WORK REQUIRED
From the entries below, return only the lines starting at the one that contains "- HoB4 (P4/mbm): r²SCAN" and ending at the one that contains "- SbSe (C2/m): r²SCAN+rVV10", exactly as they stand.

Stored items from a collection

Start of Block

Simulation summary

- ZrPd₄In₃ (P4/mmm): r²SCAN absorption cross section per particle volume (C_abs/V) for a small sphere immersed in water, 400 to 700 nm 14 μm²/μm³, absorption cross section per particle volume (C_abs/V) for a small sphere immersed in water, 700 to 1350 nm 8.1 μm²/μm³
- CaZnGa (P6₃/mmc): r²SCAN absorption cross section per particle volume (C_abs/V) for a small sphere immersed in water, 400 to 700 nm 29 μm²/μm³, absorption cross section per particle volume (C_abs/V) for a small sphere immersed in water, 700 to 1350 nm 4.4 μm²/μm³
- Sc₂PdGa₈ (P4/mmm): r²SCAN absorption cross section per particle volume (C_abs/V) for a small sphere immersed in water, 400 to 700 nm 11 μm²/μm³, absorption cross section per particle volume (C_abs/V) for a small sphere immersed in water, 700 to 1350 nm 4.0 μm²/μm³
- Nb₂RuAu (P4/mmm): r²SCAN absorption cross section per particle volume (C_abs/V) for a small sphere immersed in water, 400 to 700 nm 11 μm²/μm³, absorption cross section per particle volume (C_abs/V) for a small sphere immersed in water, 700 to 1350 nm 4.0 μm²/μm³
- LaNiRhGaSb (P4/nmm): r²SCAN absorption cross section per particle volume (C_abs/V) for a small sphere immersed in water, 400 to 700 nm 19 μm²/μm³, absorption cross section per particle volume (C_abs/V) for a small sphere immersed in water, 700 to 1350 nm 6.8 μm²/μm³
- Sr2Pt6BSb (R-3m): r²SCAN absorption cross section per particle volume (C_abs/V) for a small sphere immersed in water, 400 to 700 nm 23 μm²/μm³, absorption cross section per particle volume (C_abs/V) for a small sphere immersed in water, 700 to 1350 nm 4.5 μm²/μm³
- Y₅RuZn₄ (P4/mmm): r²SCAN absorption cross section per particle volume (C_abs/V) for a small sphere immersed in water, 400 to 700 nm 17 μm²/μm³, absorption cross section per particle volume (C_abs/V) for a small sphere immersed in water, 700 to 1350 nm 7.3 μm²/μm³
- La₂Pd₃PtP₄ (P4̄m2): r²SCAN absorption cross section per particle volume (C_abs/V) for a small sphere immersed in water, 400 to 700 nm 17 μm²/μm³, absorption cross section per particle volume (C_abs/V) for a small sphere immersed in water, 700 to 1350 nm 8.1 μm²/μm³
- HoB4 (P4/mbm): r²SCAN absorption cross section per particle volume (C_abs/V) for a small sphere immersed in water, 400 to 700 nm 21 μm²/μm³, absorption cross section per particle volume (C_abs/V) for a small sphere immersed in water, 700 to 1350 nm 8.3 μm²/μm³
- SbSe (C2/m): r²SCAN+rVV10 absorption cross section per particle volume (C_abs/V) for a small sphere immersed in water, 400 to 700 nm 8.1 μm²/μm³, absorption cross section per particle volume (C_abs/V) for a small sphere immersed in water, 700 to 1350 nm 3.6 μm²/μm³
- RhPdZn2 (P4/mmm): r²SCAN absorption cross section per particle volume (C_abs/V) for a small sphere immersed in water, 400 to 700 nm 20 μm²/μm³, absorption cross section per particle volume (C_abs/V) for a small sphere immersed in water, 700 to 1350 nm 6.1 μm²/μm³
- Hf₄In₂CN (P3̄m1): r²SCAN absorption cross section per particle volume (C_abs/V) for a small sphere immersed in water, 400 to 700 nm 14 μm²/μm³, absorption cross section per particle volume (C_abs/V) for a small sphere immersed in water, 700 to 1350 nm 5.1 μm²/μm³
- NbPtZn (Immm): r²SCAN absorption cross section per particle volume (C_abs/V) for a small sphere immersed in water, 400 to 700 nm 11 μm²/μm³, absorption cross section per particle volume (C_abs/V) for a small sphere immersed in water, 700 to 1350 nm 3.0 μm²/μm³
- YAg₅Zn₂ (Immm): r²SCAN absorption cross section per particle volume (C_abs/V) for a small sphere immersed in water, 400 to 700 nm 32 μm²/μm³, absorption cross section per particle volume (C_abs/V) for a small sphere immersed in water, 700 to 1350 nm 2.8 μm²/μm³
- NbV₂Ir (Ama2): r²SCAN absorption cross section per particle volume (C_abs/V) for a small sphere immersed in water, 400 to 700 nm 10 μm²/μm³, absorption cross section per particle volume (C_abs/V) for a small sphere immersed in water, 700 to 1350 nm 2.8 μm²/μm³
- TaVNiPt (Pmmm): r²SCAN absorption cross section per particle volume (C_abs/V) for a small sphere immersed in water, 400 to 700 nm 13 μm²/μm³, absorption cross section per particle volume (C_abs/V) for a small sphere immersed in water, 700 to 1350 nm 3.9 μm²/μm³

End of Block

RESPONSE BOX
- HoB4 (P4/mbm): r²SCAN absorption cross section per particle volume (C_abs/V) for a small sphere immersed in water, 400 to 700 nm 21 μm²/μm³, absorption cross section per particle volume (C_abs/V) for a small sphere immersed in water, 700 to 1350 nm 8.3 μm²/μm³
- SbSe (C2/m): r²SCAN+rVV10 absorption cross section per particle volume (C_abs/V) for a small sphere immersed in water, 400 to 700 nm 8.1 μm²/μm³, absorption cross section per particle volume (C_abs/V) for a small sphere immersed in water, 700 to 1350 nm 3.6 μm²/μm³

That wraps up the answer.